__Exercise description__: Restate, word for word, the lines from the opening line of the data through the line containing "Sc 5.784 6.69 10.707", both included, and nothing else.

□ □ □ □ □

Relaxed structures from a DFT study of atomic P adsorbed on Al/Sc-terminated Al3Sc(111)

They can include metastable forms and reference structures, such as a clean host or a free molecule. Learned potentials proposed many of the starting structures, and made any amorphous part.

A slab (Al48PSc16), relaxed in rev-vdW-DF2 with the first 32 atoms held:
65
Lattice="11.5808 0 0 -5.7904 10.0292 0 0 0 22.5" pbc="T T F"
Sc 0 0 6
Al 2.895 0 6
Sc 5.79 0 6
Al 8.686 0 6
Al -1.448 2.507 6
Al 1.448 2.507 6
Al 4.343 2.507 6
Al 7.238 2.507 6
Sc -2.895 5.015 6
Al 0 5.015 6
Sc 2.895 5.015 6
Al 5.79 5.015 6
Al -4.343 7.522 6
Al -1.448 7.522 6
Al 1.448 7.522 6
Al 4.343 7.522 6
Al 1.448 0.836 8.364
Al 4.343 0.836 8.364
Al 7.238 0.836 8.364
Al 10.133 0.836 8.364
Sc 0 3.343 8.364
Al 2.895 3.343 8.364
Sc 5.79 3.343 8.364
Al 8.686 3.343 8.364
Al -1.448 5.85 8.364
Al 1.448 5.85 8.364
Al 4.343 5.85 8.364
Al 7.238 5.85 8.364
Sc -2.895 8.358 8.364
Al 0 8.358 8.364
Sc 2.895 8.358 8.364
Al 5.79 8.358 8.364
Al -0.023 1.675 10.739
Al 5.803 1.668 10.734
Sc 8.683 1.668 10.701
Al 1.433 4.197 10.739
Al 4.344 4.198 10.736
Sc 0.002 6.69 10.701
Sc 5.784 6.69 10.707
Al -4.359 9.183 10.736
Al -1.438 9.184 10.734
Al -1.406 4.155 10.799
Al 7.191 4.157 10.799
Al -2.9 6.738 10.799
Al 2.889 6.715 10.777
Al 1.465 9.184 10.776
Al 4.314 9.185 10.777
Sc 2.891 1.674 10.892
Sc 0.018 0.016 13.085
Sc 5.757 0.019 13.089
Al 1.069 2.726 13.062
Al 4.721 2.738 13.058
Sc 2.89 4.992 13.085
Sc 8.68 5.017 13.057
Al -2.905 9.586 13.058
Al 1.475 7.55 13.248
Al 4.298 7.548 13.249
Al 2.885 9.992 13.247
Al 7.333 2.487 13.293
Al 10.042 2.502 13.3
Al -0.042 5.096 13.3
Al 5.812 5.109 13.313
Al -1.383 7.45 13.293
Al 7.167 7.455 13.313
P 2.904 1.666 14.135

A slab (Al48PSc16), relaxed in rev-vdW-DF2 with the first 32 atoms held:
65
Lattice="11.5808 0 0 -5.7904 10.0292 0 0 0 22.5" pbc="T T F"
Sc 0 0 6
Al 2.895 0 6
Sc 5.79 0 6
Al 8.686 0 6
Al -1.448 2.507 6
Al 1.448 2.507 6
Al 4.343 2.507 6
Al 7.238 2.507 6
Sc -2.895 5.015 6
Al 0 5.015 6
Sc 2.895 5.015 6
Al 5.79 5.015 6
Al -4.343 7.522 6
Al -1.448 7.522 6
Al 1.448 7.522 6
Al 4.343 7.522 6
Al 1.448 0.836 8.364
Al 4.343 0.836 8.364
Al 7.238 0.836 8.364
Al 10.133 0.836 8.364
Sc 0 3.343 8.364
Al 2.895 3.343 8.364
Sc 5.79 3.343 8.364
Al 8.686 3.343 8.364
Al -1.448 5.85 8.364
Al 1.448 5.85 8.364
Al 4.343 5.85 8.364
Al 7.238 5.85 8.364
Sc -2.895 8.358 8.364
Al 0 8.358 8.364
Sc 2.895 8.358 8.364
Al 5.79 8.358 8.364
Sc 2.892 1.675 10.732
Sc 8.68 1.675 10.733
Sc -0.004 6.689 10.709
Sc 5.786 6.687 10.732
Al -0.004 1.707 10.772
Al 5.785 1.688 10.755
Al -1.422 4.173 10.757
Al 1.414 4.171 10.766
Al 4.355 4.172 10.756
Al 7.221 4.175 10.755
Al -2.892 6.719 10.761
Al 2.885 6.719 10.766
Al -4.319 9.18 10.77
Al -1.474 9.175 10.761
Al 1.465 9.174 10.758
Al 4.31 9.179 10.772
Sc 11.578 0.002 13.062
Al 4.211 2.429 13.125
Al 7.363 2.435 13.13
Sc -2.887 5.021 13.069
Sc 2.896 5.015 13.077
Al 5.793 5.169 13.126
Sc -0.001 10.019 13.069
Al -1.393 2.537 13.249
Al -0.002 5.006 13.233
Al -1.455 7.527 13.228
Al 1.455 7.528 13.233
Al 2.897 9.967 13.249
Al 1.392 2.526 13.26
Al -4.297 7.561 13.261
Al 4.299 7.561 13.26
Al -2.906 9.971 13.261
P 5.774 3.353 14.688

A slab (Al48PSc16), relaxed in rev-vdW-DF2 with the first 32 atoms held:
65
Lattice="11.5808 0 0 -5.7904 10.0292 0 0 0 22.5" pbc="T T F"
Sc 0 0 6
Al 2.895 0 6
Sc 5.79 0 6
Al 8.686 0 6
Al -1.448 2.507 6
Al 1.448 2.507 6
Al 4.343 2.507 6
Al 7.238 2.507 6
Sc -2.895 5.015 6
Al 0 5.015 6
Sc 2.895 5.015 6
Al 5.79 5.015 6
Al -4.343 7.522 6
Al -1.448 7.522 6
Al 1.448 7.522 6
Al 4.343 7.522 6
Al 1.448 0.836 8.364
Al 4.343 0.836 8.364
Al 7.238 0.836 8.364
Al 10.133 0.836 8.364
Sc 0 3.343 8.364
Al 2.895 3.343 8.364
Sc 5.79 3.343 8.364
Al 8.686 3.343 8.364
Al -1.448 5.85 8.364
Al 1.448 5.85 8.364
Al 4.343 5.85 8.364
Al 7.238 5.85 8.364
Sc -2.895 8.358 8.364
Al 0 8.358 8.364
Sc 2.895 8.358 8.364
Al 5.79 8.358 8.364
Sc 2.889 1.688 10.697
Sc 8.682 1.664 10.721
Al -0.006 1.72 10.777
Al 5.787 1.716 10.772
Al -1.441 4.165 10.751
Al 1.423 4.17 10.755
Al 4.356 4.171 10.75
Al 7.217 4.162 10.755
Al -2.901 6.729 10.768
Sc -0.02 6.686 10.755
Al 2.891 6.724 10.777
Sc 5.801 6.688 10.754
Al -4.317 9.197 10.767
Al -1.486 9.194 10.77
Al 1.462 9.175 10.769
Al 4.318 9.174 10.772
Sc -0.009 0.018 13.061
Sc 5.796 0.018 13.057
Sc -2.9 5.031 13.099
Sc 2.892 5.008 13.059
Al 2.89 0.002 13.208
Al -1.425 2.51 13.241
Al 4.352 2.514 13.242
Al 0.032 4.924 13.15
Al 5.747 4.93 13.156
Al 1.439 2.51 13.256
Al 7.212 2.502 13.253
Al 4.319 7.544 13.265
Al -1.373 7.58 13.3
Al 1.471 7.557 13.254
Al 7.163 7.582 13.279
Al 2.888 10.014 13.27
P -2.908 6.757 14.918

□ □ □ □ □

__Result__:
Relaxed structures from a DFT study of atomic P adsorbed on Al/Sc-terminated Al3Sc(111)

They can include metastable forms and reference structures, such as a clean host or a free molecule. Learned potentials proposed many of the starting structures, and made any amorphous part.

A slab (Al48PSc16), relaxed in rev-vdW-DF2 with the first 32 atoms held:
65
Lattice="11.5808 0 0 -5.7904 10.0292 0 0 0 22.5" pbc="T T F"
Sc 0 0 6
Al 2.895 0 6
Sc 5.79 0 6
Al 8.686 0 6
Al -1.448 2.507 6
Al 1.448 2.507 6
Al 4.343 2.507 6
Al 7.238 2.507 6
Sc -2.895 5.015 6
Al 0 5.015 6
Sc 2.895 5.015 6
Al 5.79 5.015 6
Al -4.343 7.522 6
Al -1.448 7.522 6
Al 1.448 7.522 6
Al 4.343 7.522 6
Al 1.448 0.836 8.364
Al 4.343 0.836 8.364
Al 7.238 0.836 8.364
Al 10.133 0.836 8.364
Sc 0 3.343 8.364
Al 2.895 3.343 8.364
Sc 5.79 3.343 8.364
Al 8.686 3.343 8.364
Al -1.448 5.85 8.364
Al 1.448 5.85 8.364
Al 4.343 5.85 8.364
Al 7.238 5.85 8.364
Sc -2.895 8.358 8.364
Al 0 8.358 8.364
Sc 2.895 8.358 8.364
Al 5.79 8.358 8.364
Al -0.023 1.675 10.739
Al 5.803 1.668 10.734
Sc 8.683 1.668 10.701
Al 1.433 4.197 10.739
Al 4.344 4.198 10.736
Sc 0.002 6.69 10.701
Sc 5.784 6.69 10.707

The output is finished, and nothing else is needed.